EXERCISE PROMPT — Each record must appear in the answer exactly as given.
Segment Start: DATASET EXCERPTS
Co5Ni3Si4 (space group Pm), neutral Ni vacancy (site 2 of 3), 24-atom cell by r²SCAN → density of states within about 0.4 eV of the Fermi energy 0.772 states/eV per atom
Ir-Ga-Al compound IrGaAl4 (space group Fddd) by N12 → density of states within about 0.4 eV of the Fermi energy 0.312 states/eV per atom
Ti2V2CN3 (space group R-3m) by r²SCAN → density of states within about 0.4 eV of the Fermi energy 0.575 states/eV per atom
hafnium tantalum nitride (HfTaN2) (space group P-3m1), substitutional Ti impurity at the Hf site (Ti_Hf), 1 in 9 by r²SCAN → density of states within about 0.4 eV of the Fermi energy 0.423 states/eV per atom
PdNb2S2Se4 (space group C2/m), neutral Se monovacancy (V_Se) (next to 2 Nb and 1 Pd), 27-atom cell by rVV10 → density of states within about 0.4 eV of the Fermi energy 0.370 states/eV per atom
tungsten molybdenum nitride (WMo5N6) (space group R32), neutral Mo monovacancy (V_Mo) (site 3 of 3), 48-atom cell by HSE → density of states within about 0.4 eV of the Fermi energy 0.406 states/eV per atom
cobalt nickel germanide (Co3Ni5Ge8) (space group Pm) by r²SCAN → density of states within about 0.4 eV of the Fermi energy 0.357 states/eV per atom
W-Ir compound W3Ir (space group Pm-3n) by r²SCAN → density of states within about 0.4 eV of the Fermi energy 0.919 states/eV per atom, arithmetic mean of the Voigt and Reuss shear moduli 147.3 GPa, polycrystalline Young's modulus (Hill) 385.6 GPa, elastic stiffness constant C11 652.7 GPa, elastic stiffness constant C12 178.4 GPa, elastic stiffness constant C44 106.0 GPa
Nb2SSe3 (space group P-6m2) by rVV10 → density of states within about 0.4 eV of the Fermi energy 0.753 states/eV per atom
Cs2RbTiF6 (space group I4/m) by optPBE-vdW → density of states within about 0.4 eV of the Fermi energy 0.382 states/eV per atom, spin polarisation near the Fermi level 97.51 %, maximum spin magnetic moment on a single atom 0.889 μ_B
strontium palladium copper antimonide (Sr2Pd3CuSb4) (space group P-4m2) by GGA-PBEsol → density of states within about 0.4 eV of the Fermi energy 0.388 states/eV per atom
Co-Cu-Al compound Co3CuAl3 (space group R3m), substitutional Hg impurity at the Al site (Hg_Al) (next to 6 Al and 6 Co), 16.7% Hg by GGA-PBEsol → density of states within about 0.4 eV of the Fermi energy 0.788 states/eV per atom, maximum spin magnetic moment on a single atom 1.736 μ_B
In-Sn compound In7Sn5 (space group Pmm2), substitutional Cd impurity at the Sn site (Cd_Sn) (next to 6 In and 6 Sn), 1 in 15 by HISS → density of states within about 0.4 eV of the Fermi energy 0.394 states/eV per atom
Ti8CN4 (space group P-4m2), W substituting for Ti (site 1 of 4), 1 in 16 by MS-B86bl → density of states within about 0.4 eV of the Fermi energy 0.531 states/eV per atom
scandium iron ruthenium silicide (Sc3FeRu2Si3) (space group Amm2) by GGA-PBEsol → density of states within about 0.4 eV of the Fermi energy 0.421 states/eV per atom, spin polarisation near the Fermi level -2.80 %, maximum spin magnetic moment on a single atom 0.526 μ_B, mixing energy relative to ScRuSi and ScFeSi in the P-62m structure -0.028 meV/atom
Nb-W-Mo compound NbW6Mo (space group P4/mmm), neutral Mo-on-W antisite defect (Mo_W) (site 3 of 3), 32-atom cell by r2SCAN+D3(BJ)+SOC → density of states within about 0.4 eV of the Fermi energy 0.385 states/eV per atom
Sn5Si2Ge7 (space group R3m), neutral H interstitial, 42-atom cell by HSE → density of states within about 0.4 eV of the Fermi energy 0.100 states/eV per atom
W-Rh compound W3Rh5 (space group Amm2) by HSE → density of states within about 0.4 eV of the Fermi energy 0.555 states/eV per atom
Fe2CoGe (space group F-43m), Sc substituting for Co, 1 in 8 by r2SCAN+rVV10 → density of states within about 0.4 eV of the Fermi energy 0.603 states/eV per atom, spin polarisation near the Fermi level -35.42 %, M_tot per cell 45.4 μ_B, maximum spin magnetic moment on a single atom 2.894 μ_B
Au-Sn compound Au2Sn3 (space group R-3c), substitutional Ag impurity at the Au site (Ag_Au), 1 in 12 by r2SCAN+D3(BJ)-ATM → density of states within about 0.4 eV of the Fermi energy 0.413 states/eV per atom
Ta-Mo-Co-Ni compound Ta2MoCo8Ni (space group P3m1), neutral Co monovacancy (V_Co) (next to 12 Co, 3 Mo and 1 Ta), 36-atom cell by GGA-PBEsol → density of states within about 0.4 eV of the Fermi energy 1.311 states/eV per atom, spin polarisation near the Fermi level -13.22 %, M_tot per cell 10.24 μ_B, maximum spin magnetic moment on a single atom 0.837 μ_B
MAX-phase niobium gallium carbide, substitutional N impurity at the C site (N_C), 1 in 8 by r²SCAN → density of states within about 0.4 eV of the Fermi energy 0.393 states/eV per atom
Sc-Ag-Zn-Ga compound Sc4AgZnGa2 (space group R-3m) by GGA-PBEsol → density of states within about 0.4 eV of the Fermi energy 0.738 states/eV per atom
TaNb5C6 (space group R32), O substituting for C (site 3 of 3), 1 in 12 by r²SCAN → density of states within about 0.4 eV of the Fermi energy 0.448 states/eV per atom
Segment End: DATASET EXCERPTS
TASK RESPONSE —
Co5Ni3Si4 (space group Pm), neutral Ni vacancy (site 2 of 3), 24-atom cell by r²SCAN → density of states within about 0.4 eV of the Fermi energy 0.772 states/eV per atom
Ir-Ga-Al compound IrGaAl4 (space group Fddd) by N12 → density of states within about 0.4 eV of the Fermi energy 0.312 states/eV per atom
Ti2V2CN3 (space group R-3m) by r²SCAN → density of states within about 0.4 eV of the Fermi energy 0.575 states/eV per atom
hafnium tantalum nitride (HfTaN2) (space group P-3m1), substitutional Ti impurity at the Hf site (Ti_Hf), 1 in 9 by r²SCAN → density of states within about 0.4 eV of the Fermi energy 0.423 states/eV per atom
PdNb2S2Se4 (space group C2/m), neutral Se monovacancy (V_Se) (next to 2 Nb and 1 Pd), 27-atom cell by rVV10 → density of states within about 0.4 eV of the Fermi energy 0.370 states/eV per atom
tungsten molybdenum nitride (WMo5N6) (space group R32), neutral Mo monovacancy (V_Mo) (site 3 of 3), 48-atom cell by HSE → density of states within about 0.4 eV of the Fermi energy 0.406 states/eV per atom
cobalt nickel germanide (Co3Ni5Ge8) (space group Pm) by r²SCAN → density of states within about 0.4 eV of the Fermi energy 0.357 states/eV per atom
W-Ir compound W3Ir (space group Pm-3n) by r²SCAN → density of states within about 0.4 eV of the Fermi energy 0.919 states/eV per atom, arithmetic mean of the Voigt and Reuss shear moduli 147.3 GPa, polycrystalline Young's modulus (Hill) 385.6 GPa, elastic stiffness constant C11 652.7 GPa, elastic stiffness constant C12 178.4 GPa, elastic stiffness constant C44 106.0 GPa
Nb2SSe3 (space group P-6m2) by rVV10 → density of states within about 0.4 eV of the Fermi energy 0.753 states/eV per atom
Cs2RbTiF6 (space group I4/m) by optPBE-vdW → density of states within about 0.4 eV of the Fermi energy 0.382 states/eV per atom, spin polarisation near the Fermi level 97.51 %, maximum spin magnetic moment on a single atom 0.889 μ_B
strontium palladium copper antimonide (Sr2Pd3CuSb4) (space group P-4m2) by GGA-PBEsol → density of states within about 0.4 eV of the Fermi energy 0.388 states/eV per atom
Co-Cu-Al compound Co3CuAl3 (space group R3m), substitutional Hg impurity at the Al site (Hg_Al) (next to 6 Al and 6 Co), 16.7% Hg by GGA-PBEsol → density of states within about 0.4 eV of the Fermi energy 0.788 states/eV per atom, maximum spin magnetic moment on a single atom 1.736 μ_B
In-Sn compound In7Sn5 (space group Pmm2), substitutional Cd impurity at the Sn site (Cd_Sn) (next to 6 In and 6 Sn), 1 in 15 by HISS → density of states within about 0.4 eV of the Fermi energy 0.394 states/eV per atom
Ti8CN4 (space group P-4m2), W substituting for Ti (site 1 of 4), 1 in 16 by MS-B86bl → density of states within about 0.4 eV of the Fermi energy 0.531 states/eV per atom
scandium iron ruthenium silicide (Sc3FeRu2Si3) (space group Amm2) by GGA-PBEsol → density of states within about 0.4 eV of the Fermi energy 0.421 states/eV per atom, spin polarisation near the Fermi level -2.80 %, maximum spin magnetic moment on a single atom 0.526 μ_B, mixing energy relative to ScRuSi and ScFeSi in the P-62m structure -0.028 meV/atom
Nb-W-Mo compound NbW6Mo (space group P4/mmm), neutral Mo-on-W antisite defect (Mo_W) (site 3 of 3), 32-atom cell by r2SCAN+D3(BJ)+SOC → density of states within about 0.4 eV of the Fermi energy 0.385 states/eV per atom
Sn5Si2Ge7 (space group R3m), neutral H interstitial, 42-atom cell by HSE → density of states within about 0.4 eV of the Fermi energy 0.100 states/eV per atom
W-Rh compound W3Rh5 (space group Amm2) by HSE → density of states within about 0.4 eV of the Fermi energy 0.555 states/eV per atom
Fe2CoGe (space group F-43m), Sc substituting for Co, 1 in 8 by r2SCAN+rVV10 → density of states within about 0.4 eV of the Fermi energy 0.603 states/eV per atom, spin polarisation near the Fermi level -35.42 %, M_tot per cell 45.4 μ_B, maximum spin magnetic moment on a single atom 2.894 μ_B
Au-Sn compound Au2Sn3 (space group R-3c), substitutional Ag impurity at the Au site (Ag_Au), 1 in 12 by r2SCAN+D3(BJ)-ATM → density of states within about 0.4 eV of the Fermi energy 0.413 states/eV per atom
Ta-Mo-Co-Ni compound Ta2MoCo8Ni (space group P3m1), neutral Co monovacancy (V_Co) (next to 12 Co, 3 Mo and 1 Ta), 36-atom cell by GGA-PBEsol → density of states within about 0.4 eV of the Fermi energy 1.311 states/eV per atom, spin polarisation near the Fermi level -13.22 %, M_tot per cell 10.24 μ_B, maximum spin magnetic moment on a single atom 0.837 μ_B
MAX-phase niobium gallium carbide, substitutional N impurity at the C site (N_C), 1 in 8 by r²SCAN → density of states within about 0.4 eV of the Fermi energy 0.393 states/eV per atom
Sc-Ag-Zn-Ga compound Sc4AgZnGa2 (space group R-3m) by GGA-PBEsol → density of states within about 0.4 eV of the Fermi energy 0.738 states/eV per atom
TaNb5C6 (space group R32), O substituting for C (site 3 of 3), 1 in 12 by r²SCAN → density of states within about 0.4 eV of the Fermi energy 0.448 states/eV per atom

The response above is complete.